• _TASK INSTRUCTIONS_: Could you reproduce the line where "## ordered Sn0.5Ge0.5O2" occurs and all lines after it in the listing below, through the final one, without changing anything?

• _RECORDS SUPPLIED_:
________________
## SrAl2O4 in C2, +1.5% biaxial strain in the (010) plane, other dimensions held
PET-OMat-S (machine-learned potential) results
energy relative to the unstrained cell: 3.743 meV/atom
mean in-plane stress, positive in tension: 2.726 GPa

## Ge3Si7 in R3m, +0.75% biaxial strain in the (0001) plane
r²SCAN-L results
energy relative to the unstrained cell: 0.981 meV/atom
mean in-plane stress, positive in tension: 1.556 GPa

## AlN (aluminium nitride) in F-43m, under biaxial strain of +3% in the (001) plane
GGA-PBEsol results
energy relative to the unstrained cell: 14.33 meV/atom
mean in-plane stress, positive in tension: 7.040 GPa

## TiPd2 in I4/mmm, +2% uniaxial strain along [100]
LAK results
remark: doubtful
energy relative to the unstrained cell: -2.652 meV/atom

## Al2As3In5P4 in R3m, under biaxial strain of +1.6% in the (0001) plane
PET-OMAD-S+D3(BJ) (machine-learned potential) results
energy relative to the unstrained cell: 4.989 meV/atom
mean in-plane stress, positive in tension: 2.056 GPa

## AlAs2B3P2 in P3m1, under biaxial strain of +1% in the (0001) plane
HSEsol results
energy relative to the unstrained cell: 2.549 meV/atom
mean in-plane stress, positive in tension: 2.900 GPa

## Hf2N2S in Immm, -3.6% axial strain in the [010] direction
PET-OMat-S (machine-learned potential) results
energy relative to the unstrained cell: 13.85 meV/atom
uniaxial stress, positive in tension: -7.293 GPa

## As3Ga7N2P2 in R3m, (0001)-plane biaxial strain: +1.5%, cell clamped out of plane
HSE results
energy relative to the unstrained cell: 5.473 meV/atom
mean in-plane stress, positive in tension: 2.983 GPa

## BeCd2S4Zn in R3m, -2.4% axial strain in the [11-20] direction
GGA-PBEsol results
energy relative to the unstrained cell: 2.429 meV/atom
uniaxial stress, positive in tension: -1.595 GPa

## CdCl6Cs2Sr in Fm-3m, under biaxial strain of +0.8% in the (110) plane
PBEsol+D3 results
energy relative to the unstrained cell: 0.659 meV/atom
mean in-plane stress, positive in tension: 0.419 GPa

## rock salt zinc monoxide, -1.5% axial strain in the [111] direction
r²SCAN results
energy relative to the unstrained cell: 1.673 meV/atom
uniaxial stress, positive in tension: -3.642 GPa

## ZnCN2 (zinc carbodiimide) in I-42d, -1% axial strain in the [110] direction
PET-OMAD-S+D3(BJ) (machine-learned potential) results
energy relative to the unstrained cell: 0.201 meV/atom
uniaxial stress, positive in tension: -0.499 GPa

## Cu2GeS3TeZn in Cm, +3% shear deformation between [001] and [010]
GGA-PBEsol results
energy relative to the unstrained cell: 2.042 meV/atom
shear stress: 1.091 GPa

## AgCu5 in P4/mmm, +1.5% axial strain in the [110] direction
PET-OMAD-S (machine-learned potential) results
energy relative to the unstrained cell: 0.878 meV/atom
uniaxial stress, positive in tension: 1.475 GPa

## L12 Pd3Sn in Pm-3m, under biaxial strain of +0.75% in the (111) plane
DFT-LDA results
energy relative to the unstrained cell: 1.710 meV/atom
mean in-plane stress, positive in tension: 2.357 GPa

## Cd2PbRb2Se4 in C2/m, +3% axial strain in the [010] direction
GGA-PBEsol results
energy relative to the unstrained cell: 3.470 meV/atom
uniaxial stress, positive in tension: 1.214 GPa

## LiPSr in P-6m2, (11-20)-plane biaxial strain: +2.4%, cell clamped out of plane
GGA-PBEsol results
energy relative to the unstrained cell: 8.378 meV/atom
mean in-plane stress, positive in tension: 2.419 GPa

## Al3P2As in Imm2, -1.6% biaxial strain in the (001) plane
r²SCAN results
energy relative to the unstrained cell: 4.699 meV/atom
mean in-plane stress, positive in tension: -2.245 GPa

## Al2Ga3N4P in Cm, (010)-plane biaxial strain: +2%, cell clamped out of plane
GGA-PBEsol results
energy relative to the unstrained cell: 11.67 meV/atom
mean in-plane stress, positive in tension: 7.208 GPa

## B1 titanium(IV) carbide, +0.5% axial strain in the [110] direction
GFN1-xTB (tight binding) results
energy relative to the unstrained cell: 0.278 meV/atom
uniaxial stress, positive in tension: 1.783 GPa

## CsRbLiRhBr6 in P3m1, +3% biaxial strain in the (11-20) plane, other dimensions held
r²SCAN results
energy relative to the unstrained cell: 4.790 meV/atom
mean in-plane stress, positive in tension: 0.742 GPa

## ZrO2 in Pca21, -1% biaxial strain in the (010) plane
GGA-PBEsol results
energy relative to the unstrained cell: 2.717 meV/atom
mean in-plane stress, positive in tension: -3.916 GPa

## ordered Sn0.5Ge0.5O2 in I-4m2, under biaxial strain of -1.6% in the (001) plane
SG4 results
energy relative to the unstrained cell: 5.019 meV/atom
mean in-plane stress, positive in tension: -3.938 GPa

## ordered In0.5Ga0.5Sb in P-4m2, +3.6% shear deformation between [110] and [001]
GGA-PBEsol results
energy relative to the unstrained cell: 3.708 meV/atom
shear stress: 1.077 GPa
________________
• _WRITTEN SOLUTION_:
## ordered Sn0.5Ge0.5O2 in I-4m2, under biaxial strain of -1.6% in the (001) plane
SG4 results
energy relative to the unstrained cell: 5.019 meV/atom
mean in-plane stress, positive in tension: -3.938 GPa

## ordered In0.5Ga0.5Sb in P-4m2, +3.6% shear deformation between [110] and [001]
GGA-PBEsol results
energy relative to the unstrained cell: 3.708 meV/atom
shear stress: 1.077 GPa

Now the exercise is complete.